Each line in the data holding "indium" should be listed.

Top of Record extracts

Calculated properties

Within PBE, Lu2TaNbO8 (P2) (under biaxial strain of -2.4% in the (010) plane) (remark: doubtful) is found to have a harmonic average of the effective mass of holes over crystal directions of 2.018 m0 and an E_strain of 14.71 meV/atom. Hf5ZrN6 (P-62m) was studied in WC, where its calculated E_g equals 0.00 eV. LuAlTa2O8 (P2) was studied in revPBE, where its harmonic average of the effective mass of holes over crystal directions equals 1.918 m0. Fe2SSe (P-6m2) was studied in PBE, where its E_f equals -0.12 eV atom⁻¹. GeSi7C8 (R3m) (uniaxially strained by -2% along [0001]) was studied in PBE, where its harmonic average of the effective mass of holes over crystal directions equals 0.582 m0, its E_strain equals 7.027 meV/atom and its uniaxial stress (tension positive) equals -10.52 GPa. Within SevenNet-l3i5+D3(BJ) (machine-learned potential), HfZrGe2O8 (I-4) is found to have an E_f of -2.64 eV atom⁻¹. Within PBE, Cr6InP4 (P-6m2) is found to have a volume of 12.8 Å3/atom. Within HSE06@PBE, Ge2SeTe (Cm) is found to have a calculated E_g of 0.63 eV. Within PET-OMAD-S (machine-learned potential), Ti2GeSi3 (C222) (uniaxially strained by +1.5% along [001]) is found to have a volume of 14.3 Å3/atom. Within PBE, a free-standing 2D crystal of Ge2SbAlS5 (strained -0.8% along both in-plane axes) (remark: doubtful) is found to have an electron affinity of 4.11 eV. Within r²SCAN, Rb2TeBrF6 (Fm-3m) is found to have a volume of 23.9 Å3/atom. Within PBE, GaVC2 (P3m1) is found to have an average DOS within approximately ±0.2 eV of the Fermi level of 0.278 states/eV per atom. Within PBEsol, SrCuP (P63/mmc) is found to have a calculated E_g of 0.00 eV. YbZrWO6 (P4mm) was studied in PBEsol (remark: doubtful; 4f levels left out), where its calculated E_g equals 0.26 eV. Within PBEsol, Al2NP (P3m1) is found to have a softest optical mode frequency at q = 0 (negative if unstable) of 145.6 cm⁻¹. Within PBE+D3(BJ), Sn2Pt2S7Se (P3m1) is found to have an a-axis length of 3.634 Å, a lattice parameter c of 21.38 Å, a crystallographic density D_x of 6.322 g/cc, a mean nearest-neighbour distance of 2.498 Å, a shortest Sn–X distance (X in the first shell) of 2.573 Å and a longest Sn bond length in the first coordination shell of 2.672 Å. Au3Ag2In2Sb3 (Pm) was studied in SCAN (remark: doubtful: it includes the strain energy of another functional's geometry), where its E_f equals -0.02 eV atom⁻¹. Within r²SCAN, Ru4SbP (P4mm) (in the unit cell of Ru4AsP) is found to have a mean nearest-neighbour distance of 2.306 Å and an average distance from the Sb site to its 9 nearest neighbors of 2.638 Å. Li2TiWO6 (R3) was studied in vdW-DF-cx, where its harmonic average of the effective mass of holes over crystal directions equals 1.862 m0. In2GaSb2P (Cm) was studied in TPSS (remark: doubtful: it includes the strain energy of another functional's geometry), where its E_f equals -0.12 eV atom⁻¹. HfMoNi (Imma) was studied in PBE, where its average DOS within approximately ±0.2 eV of the Fermi level equals 1.098 states/eV per atom. Within PBEsol, BC2N (P222_1) (uniaxially strained by +1% along [001]) is found to have a static ε_r of 6.7. CdHgZn2S4 (Cm) (-2% biaxial strain in the (100) plane) was studied in AM05, where its average electron effective mass equals 0.12 m0. trigonal Se (P3121) (+1% biaxial strain in the (0001) plane) was studied in r²SCAN+D3(BJ), where its softest optical mode frequency at q = 0 (negative if unstable) equals 103.6 cm⁻¹. Pb2HfTiS6 (Pmm2) (at 6 gigapascals) was studied in PBE (remark: doubtful), where its average electron effective mass equals 0.40 m0. Within PBE, NiBN2 (P-6m2) (remark: doubtful: it includes the strain energy of another functional's geometry) is found to have an E_f of 0.38 eV atom⁻¹. Within PBEsol, Ge3Si5 (Cm) (uniaxially strained by -1.5% along [100]) is found to have a longest Si bond length in the first coordination shell of 2.382 Å and an avg. transverse strain ε_T of 0.281 %. Within PBEsol, Mg4CuGaO6 (P2/m) is found to have an a-axis length of 5.212 Å, a cell parameter along the b axis of 3.033 Å, a lattice parameter c of 7.306 Å, a crystallographic density D_x of 4.710 g/cc, a mean nearest-neighbour distance of 2.002 Å and a ∠(a, c) of the conventional cell of 94.76 deg. Bi2RuFeO6 (R3) (under biaxial strain of -2% in the (0001) plane) was studied in PBEsol (remark: doubtful: the average over energy may be far from the value at the Fermi level itself, and can even change the other way), where its average DOS within approximately ±0.2 eV of the Fermi level equals 0.667 states/eV per atom. hexagonal close-packed Li ((11-20) in-plane biaxial strain of +3.6%, no out-of-plane cell relaxation) was studied in optB88-vdW, where its average DOS within approximately ±0.2 eV of the Fermi level equals 0.495 states/eV per atom, its ⟨v_F⟩ equals 8.045 10⁵ m/s, its E_strain equals 5.278 meV/atom and its average in-plane stress (tensile positive) equals 1.105 GPa. Within GW (G0W0@PBE), WMoS3Se (P3m1) (+2.4% biaxial strain in the (0001) plane, other dimensions held) is found to have a calculated E_g of 1.03 eV. Within PBEsol, YNbO4 (P-4m2) (at 10 gigapascals) is found to have a harmonic average of the effective mass of holes over crystal directions of 1.295 m0.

First-principles data

r²SCAN gives TiZnGa in P63/mmc a formation energy of -0.39 eV/atom. mBEEF gives IrSrBaO₄ in Cmmm, orthorhombic (remark: doubtful: it includes the strain energy of another functional's geometry) a formation energy of -2.08 eV/atom. PET-OMAD-S (machine-learned potential) gives SrSe2 in C2/c a formation energy of -1.35 eV/atom. MACE-MPA-0 (machine-learned potential) gives Cs2KHSe2O8 in C2/m a volume of 19.5 Å³/atom.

Simulation summary

## Cl on an interfacial Si site (coincidence interface, Si-terminated CoSi₂(111) / β-Si₃N₄(0001)), one solute atom per 0.49 nm², matched at 4:1 surface cells, rotated by 0°, Si3N4 strained by -1.2% and -1.2%
DFT-r2SCAN results
remark: not checked against measurements; an idealized interface, with no sites tried inside the Si3N4; the fracture surfaces are metastable
ΔE_FS of a substitutional solute, bulk CoSi₂ site to CoSi₂ fracture surface (negative if bound): -3.41 eV

## gaseous HfCp2F2⁻, doublet, anion of: bis(cyclopentadienyl)difluorohafnium
ωB97X-D3(BJ) results
remark: more diffuse functions might bind the anion more; the ion is at best metastable
energy of zero-point vibrations: 4.640 eV

## amorphous 1:2:1 indium-gallium-zinc oxide, O atom (bonded to 2 Ga and 1 Zn; 2.77 Å from the defect) (the lower in shift of 2 such) at an O vacancy holding one H (charge -1; as H on metal; the missing O was bonded to 1 In, 1 Ga and 1 Zn; nearest metals Ga at 1.7 Å, In at 2.1 Å, Zn at 2.5 Å, Ga at 2.9 Å and Ga at 3.1 Å)
DFT-r2SCAN results
remark: not checked against measurements; a learned potential made the glass; it may ionize in a larger cell; metals trap two of the electrons, and in HSE06 such forms are almost never as stable as charge +1; without the cell's charged background, about 0.2 eV higher per unit of positive charge; with the core hole its sign may differ
initial-state oxygen 1s core-electron binding energy minus its mean value in the film without defects: -0.10 eV
defect-induced initial-state shift in the O 1s binding energy of the same atom: 0.08 eV

## shorted MIM capacitor with a wurtzite ZnO(0001) dielectric and Rh(111) electrodes, 8 cation planes thick, fcc Rh strained to fit the film, abrupt single-domain model
LDA on r2SCAN+rVV10 geometries results
remark: the same calculation in r2SCAN+rVV10 missed its lab check; carriers spilled into the film in r2SCAN+rVV10, so barriers and fields reflect a pinned band edge, not the interface; includes any change in the interface's bonding
n-type SBH difference between polarization states (away from minus toward the electrode): -0.65 eV

## monoclinic HfO₂, F–C complex (FO–CO), in its lowest form at each charge
DFT-HSE06 results
remark: not checked against measurements
lowest principal value of the elastic dipole tensor for q = -1, E_F = E_VBM (positive = expansive): 5.7 eV
intermediate principal value of the force dipole tensor (elastic dipole, positive for dilation of the crystal) in the -1 charge state, E_F at the valence band top: 6.5 eV
largest elastic dipole eigenvalue at charge -1, Fermi energy at the valence-band maximum (positive if the lattice expands): 12.8 eV

## (101)-oriented α-cristobalite SiO₂ with 4.9 single surface silanol groups per square nanometer, etch step (*NH)SiF3 + HF(g) + H2O(g) → *NH2 + H2O(g) + SiF4(g) (HF breaking the last Si-N back bond, with H2O as the proton's relay), 1.63 nm² cell
r2SCAN+rVV10 results
pre-reaction highest occupied energy level of the slab with respect to vacuum: -7.82 eV
energy of the lowest unoccupied state of the initial slab, referenced to vacuum: -1.64 eV
vacuum-aligned highest occupied level of the product slab, free of gaseous products: -7.46 eV
lowest unoccupied energy level of the slab relative to vacuum after the reaction step and removal of any gaseous product: -1.42 eV

## rutile TiO2 with 1 Gd for Ti and 1 F for O in 8 formula units, lowest arrangement found, stress-free, space group P1, the ideal rutile cell's axes a ≤ b, single domain at 0 K and fixed strain
DFT-PBEsol results
remark: the same calculation in r2SCAN+rVV10 missed its lab check; the cell is polar, so this may be a frozen ferroelectric's response; undoped rutile TiO2 comes out much too soft
static relative permittivity ε_r (lowest principal value): 16.8
intermediate principal static dielectric constant: 50.8
highest principal value of the static permittivity tensor: 59.0

## amorphous In-Zn oxide (In:Zn = 1:3), Zn atom (bonded to 5 O; 3.12 Å from the defect) at an O vacancy holding two H (charge 0; as two H on metals; the missing O was bonded to 1 In and 3 Zn; nearest metals Zn at 1.9 Å, Zn at 2.1 Å, Zn at 2.2 Å, In at 2.3 Å and Zn at 3.0 Å)
LAK on r2SCAN geometries results
remark: such values missed their lab check; a learned potential made the glass
⁶⁷Zn quadrupolar coupling constant C_Q: 36.2 MHz

## gas-phase H₂ activation by Cu(acac) leading to the oxidative addition product CuH₂(acac), acac: acetylacetonate
ωB97X-D3(BJ) results
Hirshfeld stockholder charge of the first reactant's copper atom: 0.41 e
d(H–H) of the reacting bond in the second reactant: 0.76 Å
Mayer bond order of the reacting H–H bond in the second reactant: 1.00

## Si(100)-(2×1), with one H on each dimer atom, band of the rock of CH3 bonded to Al (the 3rd highest in wavenumber of 3 such; one mode per cell) at the reacting site after the step Si-H* + AlMe3 → Si-AlMe2* + CH4, 1.2 nm² cell
DFT-PBEsol results
remark: the product may have lower forms
harmonic normal-mode frequency: 525 cm⁻¹

## TiCl₄ adsorbed on the silicon-terminated (021) face of the C49 polymorph of TiSi₂ (a axis shortest, b axis longest)
r2SCAN+rVV10//rev-vdW-DF2 results
remark: the same calculation in rev-vdW-DF2 missed its lab check
E_ads (negative if bound): -0.45 eV
formation energy (reference species: Ti(s), HCl(g), H₂(g)): -5.49 eV

## low-density amorphous InGaZnO₄ (5.24 g/cm³), 10 non-hydroxyl O atoms (those within 4 Å of the defect) at interstitial H (charge -1; as a hydroxyl; nearest metals Zn at 2.7 Å, In at 2.8 Å, Ga at 2.8 Å, In at 3.0 Å and Zn at 3.1 Å)
DFT-r2SCAN results
remark: not checked against measurements; a learned potential made the glass; metals trap two of the electrons, and in HSE06 such forms are almost never as stable as charge +1; includes a lasting rearrangement of the glass; without the cell's charged background, about 0.2 eV higher per unit of positive charge
mean initial-state chemical shift in O 1s binding energy with respect to the same sites in the defect-free host: -0.10 eV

Calculated properties

BaCdOS in P63mc, (11-20) surface, 10.4 Å film
functional: PBEsol
IP: 4.62 eV

OSrTeZn in P6₃mc, (11-20) face, 8.3 Å film
functional: HSE06
E_vac − E_CBM: 2.01 eV

CuInS₂ (copper indium sulfide) in Pna2₁, (010) face, 3.9 Å film
functional: HISS
theoretical direct band gap: 2.720 eV
experiment: bulk CuInS2 (chalcopyrite, I-42d): band gap 1.5 eV

Na₂O₆Si₂Zn in Fdd2, Se on the O site (SeO) (site 2 of 3), 1 in 24
functional: HSE06
theoretical largest Eg near the Fermi energy: 4.490 eV
theoretical HOMO-LUMO gap: 4.490 eV

zirconium titanium tin oxide Zr₄Ti₃SnO₁₆ in Pmm2
functional: HSE06
theoretical band gap Eg: 3.48 eV

Cd₂HgS₂Te in I-4m2, (100) face, 10.8 Å film
functional: HSE06
theoretical band gap Eg: 1.51 eV

intermetallic Ir₄Rh₃ in Fmmm
functional: r2SCAN+SOC
theoretical band gap Eg: 0.00 eV

barium silver vanadium telluride BaAgVTe₃ in P2₁/m, (010) face, 8.5 Å film
functional: PBEsol+DMFT
maximum dynamically screened moment of a d shell in the paramagnetic state: 2.964 μB
highest instantaneous on-site magnetic moment of the d electrons: 3.158 μB

hafnium titanium platinum selenide HfTiPt₂Se₈ in C2, two-dimensional (2D) nanosheet, 2 layers
functional: HSE06+D3(BJ)
remark: doubtful: the k-points may have missed a band edge, or a crossing of bands
theoretical band gap Eg: 1.29 eV

intermetallic La₄YGa₅ in P4/mmm, (110) face, 5.2 Å film
functional: HSE06
remark: doubtful: it includes the strain energy of another functional's geometry
surface energy γ: 0.88 J m-2

intermetallic CoNi₃Cu₁₀ in C2
functional: EAM (force field)
S-wave velocity of the polycrystalline material: 2.620 km/s
θD from elastic constants: 384.9 K

intermetallic Y₃Rh₂Au₃ in P-62m, (10-10) face, 18.5 Å film
functional: PBEsol
density of states N(E) averaged over approximately EF ± 0.2 eV: 0.452 states/eV per atom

Bottom of Record extracts

● **Response area**:
## amorphous 1:2:1 indium-gallium-zinc oxide, O atom (bonded to 2 Ga and 1 Zn; 2.77 Å from the defect) (the lower in shift of 2 such) at an O vacancy holding one H (charge -1; as H on metal; the missing O was bonded to 1 In, 1 Ga and 1 Zn; nearest metals Ga at 1.7 Å, In at 2.1 Å, Zn at 2.5 Å, Ga at 2.9 Å and Ga at 3.1 Å)
CuInS₂ (copper indium sulfide) in Pna2₁, (010) face, 3.9 Å film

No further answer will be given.